== Work order ==
Copy out exactly the lines below that run from the one holding "average Bader volume of Se: 27.9 Å^3" to the one holding "cobalt 3d occupation number per atom: 7.9", keeping both of those lines and no others.

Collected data

>>>>>

First-principles data

Compound	Symmetry	Functional	Product of resistivity and electron mean free path along the least favourable axis [×10⁻¹⁶ Ω m²]
tetragonal La₂Ag₄Zn₃Ga	P4̄m2	DFT (r2SCAN)	27.4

Simulation summary

[MACE-MPA-0 (machine-learned potential)] VWCN (R3m), (11-20) surface, 6.0 Å film: surface energy γ = 2.04 J/m2
[r²SCAN+D3(BJ)] (11-20)-oriented ilmenite CdSnO3 surface (R-3), d_slab = 8.2 Å: electron affinity χ = 5.36 eV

Computed values

[r2SCAN ΔSCF on r2SCAN+rVV10 geometries] hydroxylated monoclinic HfO2(-111) surface (2.3 terminal OH/nm², 2.3 bridging OH/nm²), Si atom (bonded to 3 H and Si) of intact adsorbed Si2H6, coverage 0.76 per nm² (remark: its lab check passed, but had no case like this): core-level Si 2p3/2 binding energy (from the vacuum level of the adsorbate-free surface, calibrated to one measured line) = 104.72 eV
[r2SCAN ΔSCF on r2SCAN+rVV10 geometries] Si(100)-(2×1), with one Cl on each dimer atom, surface Si atom (bonded to 3 Si, and to N of the adsorbate; 2.0 Å below the adsorbate-free surface's top heavy atom) beside intact adsorbed imidazole, coverage 0.85 per nm² (remark: a bond of the surface opens): core-level Si 2p3/2 binding energy (from the vacuum level of the adsorbate-free surface, calibrated to one measured line) = 105.94 eV, core-level Si 2p3/2 binding-energy shift (relative to the substrate's own line) = 1.02 eV, initial-state part of the Si 2p3/2 shift (relative to the substrate's own line) = 0.79 eV, final-state (screening) part of the Si 2p3/2 shift (relative to the substrate's own line) = 0.23 eV
[HSE06 ΔSCF on r2SCAN+rVV10 geometries] pristine monoclinic ZrO2(-111), Si atom (in Cl2HSi; bonded to H and 2 Cl, and to O of the surface) of reacted SiHCl3 (split into Cl2HSi (on O and Zr) and Cl (on Zr)), coverage 0.75 per nm² (remark: its lab check passed, but had no case like this; other products may be lower): core-level Si 2p3/2 binding energy (from the vacuum level of the adsorbate-free surface, calibrated to one measured line) = 108.31 eV
[PBEsol ΔSCF on r2SCAN+rVV10 geometries] bare Ru(0001), Si atom (bonded to O and 3 C) of intact adsorbed SiMe3(OH), coverage 0.99 per nm² (remark: its lab check passed, but had no case like this; the hole is probably overscreened in this small cell): core-level Si 2p3/2 binding energy (from the Fermi level, calibrated to one measured line) = 101.06 eV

| formula | case | functional | remark | +1/0 trap level above the Si0.75Ge0.25 valence band edge [eV] |
|---|---|---|---|---|
| SiO2 on Si0.75Ge0.25(001) pseudomorphic to Si | Si dangling bond (backed by two Si and one Ge, a model of the Pb1 centre) near the interface, in the Si0.75Ge0.25, 1.0 Å away from interface 1 | HISS | one site in one model; one charge is only metastable; the same calculation in HSE06 failed its lab check on Si and SiC | -0.05 |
First-principles data

orthorhombic CuGaHfSe3 [#63]
functional: r2SCAN
average Bader volume of Ga: 21.4 Å^3
average Bader volume of Cu: 13.2 Å^3
average Bader volume of Hf: 13.3 Å^3
average Bader volume of Se: 27.9 Å^3

monoclinic F5Ta [#9]
functional: r2SCAN+rVV10
effective mass of holes normal to the (100) plane: 18 m₀
hole eff. mass (b direction): 19 m₀
hole effective mass along c: 31 m₀

Y3Sc7Ir4 [C2/m]
functional: r2SCAN
orbital-resolved DOS at E_F for Y 4d (eV⁻¹ per Y atom): 1.35
orbital-resolved DOS at E_F for Sc 3d (eV⁻¹ per Sc atom): 1.15
orbital-resolved DOS at E_F for Ir 5d (eV⁻¹ per Ir atom): 0.20

orthorhombic Co2Ga2Sr [#70]
functional: r2SCAN
cobalt 3d occupation number per atom: 7.9
normalized first moment of the occupied Co 3d projected density of states about E_F: -1.75 eV
gallium 4s occupation number per atom: 1.4
normalized first moment of the occupied Ga 4s projected density of states about E_F: -6.46 eV
gallium 4p occupation number per atom: 2.5
normalized first moment of the occupied Ga 4p projected density of states about E_F: -2.37 eV

tetragonal Se3SnTl4 [#140]
functional: r2SCAN+rVV10
CIELAB lightness L*: 76
CIELAB a* (+ red, − green): 0.00
CIELAB b*: -4
metric chroma C*_ab: 4

orthorhombic Nb2SbTi [#40]
functional: r2SCAN
400–700 nm absorption cross section per volume of a sphere in water in the small-particle limit: 12 μm²/μm³
700–1350 nm absorption cross section per volume of a sphere in water in the small-particle limit: 4.1 μm²/μm³

tetragonal GePd9Zr2 [#123]
functional: r2SCAN
orbital-resolved DOS at E_F for Zr 4d (eV⁻¹ per Zr atom): 0.23
orbital-resolved DOS at E_F for Pd 4d (eV⁻¹ per Pd atom): 0.082
orbital-resolved DOS at E_F for Ge 4s (eV⁻¹ per Ge atom): 0.019
orbital-resolved DOS at E_F for Ge 4p (eV⁻¹ per Ge atom): 0.55

Al2SbO6 [P42/mnm]
functional: r2SCAN
magnetic moment per atom: 0.10 μ_B/atom

orthorhombic Nb2PdSn [#71]
functional: r2SCAN
wavelength at the reflectance minimum: 560 nm
minimum reflectance of the dip: 53 %

orthorhombic Ba3OP2 [#55]
functional: r2SCAN+rVV10 shifted to the HSE06 gap
computed absorption onset relative to the band gap: 0.57 eV
optical absorption edge at 10 μm⁻¹ (direct transitions only): 1.94 eV
α at 589 nm (direct transitions only): 12 per μm
ideal solar cell efficiency for a 0.5 μm thick absorber with direct absorption only: 23.8 %

tetragonal YZn11 [#141]
functional: r2SCAN
reflectivity (450 nm): 72 %
reflectivity (550 nm): 69 %
reflectivity (633 nm): 66 %
reflectivity (650 nm): 65 %

monoclinic CCrNa3O7Si [#11]
functional: r2SCAN+U
V_zz(Cr): -2.66 ×10²¹ V/m²
quadrupole asymmetry parameter for chromium: 0.85
absolute value of the nuclear quadrupole coupling constant of chromium: 9.66 MHz
Cr NQR frequency ν_NQR (highest line): 5.38 MHz
V_zz(Si): 0.35 ×10²¹ V/m²
quadrupole asymmetry parameter for silicon: 0.86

crystal & space group & system & functional & result \\
\hline
hexagonal Cs6AgAuO2 & P-6m2 & - & DFT-r2SCAN & highest zone-centre vibration of the computed cell 317.8 cm⁻¹; energy of mixing from Cs3AuO and Cs3AgO in the P63/mmc structure 1.452 meV/atom \\
orthorhombic Sc3Hf & Immm & - & MACE-MPA-0 (machine-learned potential) & highest zone-centre vibration of the computed cell 201.2 cm⁻¹ \\
tetragonal Rb2CrF5 & P4/mmm & (001) in-plane biaxial strain of +1.5% & DFT-PBEsol & highest zone-centre vibration of the computed cell 608.8 cm⁻¹; largest spin moment on one atom 2.463 μB; energy relative to the unstrained cell 1.133 meV/atom; mean in-plane stress, positive in tension 0.631 GPa \\
cubic Ba3SrO4 & Pm-3m & - & DFT-r2SCAN & highest zone-centre vibration of the computed cell 234.3 cm⁻¹ \\
monoclinic Mg2Zn3S3Se2 & Cm & - & DFT-r2SCAN & highest zone-centre vibration of the computed cell 362.0 cm⁻¹; energy of mixing from Zn5S3Se2 and Mg5S3Se2 in the Cm structure 24.87 meV/atom \\
monoclinic In4I2BrCl & Cm & - & WC & highest zone-centre vibration of the computed cell 195.8 cm⁻¹ \\
monoclinic Sc4N2O3 & C2/m & - & DFT-PBEsol & highest zone-centre vibration of the computed cell 759.1 cm⁻¹ \\
CoPO4 & C2/m & - & rVV10 & highest zone-centre vibration of the computed cell 732.5 cm⁻¹ \\
orthorhombic Ru3WO8 & Immm & - & DFT-HSE06 & highest zone-centre vibration of the computed cell 896.7 cm⁻¹ \\
In3GaAsPSb2 & Cm & - & SG4 & highest zone-centre vibration of the computed cell 330.4 cm⁻¹ \\
monoclinic ScGa3Se4Te2 & C2 & - & PET-OMAD-S (machine-learned potential) & highest zone-centre vibration of the computed cell 238.8 cm⁻¹ \\
monoclinic Ba5SrO2S4 & C2/m & - & DFT-HSE06 & highest zone-centre vibration of the computed cell 308.4 cm⁻¹; energy of mixing from Ba3OS2 and Sr3OS2 in the P-3m1 structure 0.388 meV/atom \\
CrRh4CuGa2 & P4/mmm & at 10 GPa & PET-OMat-S (machine-learned potential) & highest zone-centre vibration of the computed cell 275.8 cm⁻¹ \\
monoclinic BaSrCa2O8 & C2/m & - & DFT-r2SCAN & highest zone-centre vibration of the computed cell 948.5 cm⁻¹ \\
orthorhombic GeTe2 (germanium ditelluride) & Pbcn & - & DFT-r2SCAN & highest zone-centre vibration of the computed cell 161.0 cm⁻¹ \\
tetragonal In4SbPBi2 & I-4 & - & DFT-r2SCAN & highest zone-centre vibration of the computed cell 288.8 cm⁻¹; energy of mixing from In2SbBi and In2PBi in the I-42d structure 7.114 meV/atom \\
monoclinic Li2CuVS3Se & Cm & - & DFT-HSE06 & highest zone-centre vibration of the computed cell 509.0 cm⁻¹; energy of mixing from Cu3VS3Se and Li3VS3Se in the R3m structure -3.860 meV/atom \\
monoclinic RbFeS2 & C2/c & constrained to the RbFeSe2 lattice & DFT-PBEsol & highest zone-centre vibration of the computed cell 375.2 cm⁻¹; largest spin moment on one atom 2.760 μB \\
CuAl4GaO8 & R3m & - & DFT-r2SCAN & highest zone-centre vibration of the computed cell 800.9 cm⁻¹; energy of mixing from CuGa5O8 and CuAl5O8 in the F-43m structure 14.66 meV/atom \\
orthorhombic Pd2InGa & Cmmm & - & SevenNet-0 (machine-learned potential) & highest zone-centre vibration of the computed cell 169.3 cm⁻¹ \\
La2SnPbO2 & P4mm & - & MACE-MPA-0 (machine-learned potential) & highest zone-centre vibration of the computed cell 461.2 cm⁻¹; energy of mixing from LaSnO and LaPbO in the P4/nmm structure 1.468 meV/atom \\
tetragonal V2Co2SiGe & P-4m2 & - & DFT-PBEsol & highest zone-centre vibration of the computed cell 397.6 cm⁻¹; energy of mixing from VCoGe and VCoSi in the F-43m structure 0.558 meV/atom \\
La2ZnHg5Si2 & Amm2 & - & SevenNet-0 (machine-learned potential) & highest zone-centre vibration of the computed cell 331.5 cm⁻¹; energy of mixing from LaZn3Si and LaHg3Si in the I4mm structure 11.04 meV/atom \\
Gd3GaO6 & Cm & - & DFT-r2SCAN & highest zone-centre vibration of the computed cell 705.6 cm⁻¹; largest spin moment on one atom 6.903 μB \\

<<<<<

== Result ==
average Bader volume of Se: 27.9 Å^3

monoclinic F5Ta [#9]
functional: r2SCAN+rVV10
effective mass of holes normal to the (100) plane: 18 m₀
hole eff. mass (b direction): 19 m₀
hole effective mass along c: 31 m₀

Y3Sc7Ir4 [C2/m]
functional: r2SCAN
orbital-resolved DOS at E_F for Y 4d (eV⁻¹ per Y atom): 1.35
orbital-resolved DOS at E_F for Sc 3d (eV⁻¹ per Sc atom): 1.15
orbital-resolved DOS at E_F for Ir 5d (eV⁻¹ per Ir atom): 0.20

orthorhombic Co2Ga2Sr [#70]
functional: r2SCAN
cobalt 3d occupation number per atom: 7.9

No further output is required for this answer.